▸ Required work
Nothing but the lines from the one with "Our surrogate HSE06" through the end of the records below should be written out, and each must match word for word.
Materials provided Block Start
All results below come from a machine-learned surrogate that estimates what the named method would give; none is a calculation or measurement. Some random noise has been added.

Estimated interfacial work of separation for Ta(110)/In2O3(110) (bixbyite structure) with C impurities at 4.1e14 cm⁻² between film and substrate (remark: not checked against measurements) (surrogate r2SCAN): 3.1 J/m².
Note that the surrogate r2SCAN dopant segregation energy (best interface site relative to the semiconductor interior, negative if the interface is preferred) for a single O interstitial at the interface of SiGe(110) with an overlayer of TaB2 (AlB2 type) (remark: an idealized interface) is -1.18 eV.
What does surrogate r2SCAN+rVV10 give for the work of adhesion (energy per area to part the interface into relaxed surfaces, leaving the impurity where the energy is lower) of Ta(110) deposited over H at a dose of 1.1e15 cm^-2 on TiN(001) (rock salt structure) (remark: this method has passed no lab check, and failed one on pairs that react)? 1.3 J/m².
Surrogate HSE06 pair binding energy (energy of the isolated neutral defects minus that of the neutral pair) for the first-neighbour pair formed by one O atom in an interstitial position and the Te-on-Si substitution in silicon: 0.59 eV.
Our surrogate HSE06 estimate of the association energy (energy released on pairing, with all species neutral) for the first-neighbour pair formed by an extra Zn atom between lattice sites and an extra W atom between lattice sites in Ge is about 1.3 eV.
Note on interstitial C directly beside O on the As sublattice in zinc-blende BAs: pairing energy (isolated neutral defects minus neutral pair, positive if bound) with surrogate HSE06 is about 3.75 eV.
The table lists the surrogate r2SCAN+rVV10 work of separation after relaxation for Au(001) bonded to Ni2B(112) (CuAl2 structure) with 2.4e14 atoms/cm² of Zr in between (remark: this method has passed no lab check, and failed one on pairs that react) as 3.2 J/m2.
Materials provided Block End
▸ Task result
Our surrogate HSE06 estimate of the association energy (energy released on pairing, with all species neutral) for the first-neighbour pair formed by an extra Zn atom between lattice sites and an extra W atom between lattice sites in Ge is about 1.3 eV.
Note on interstitial C directly beside O on the As sublattice in zinc-blende BAs: pairing energy (isolated neutral defects minus neutral pair, positive if bound) with surrogate HSE06 is about 3.75 eV.
The table lists the surrogate r2SCAN+rVV10 work of separation after relaxation for Au(001) bonded to Ni2B(112) (CuAl2 structure) with 2.4e14 atoms/cm² of Zr in between (remark: this method has passed no lab check, and failed one on pairs that react) as 3.2 J/m2.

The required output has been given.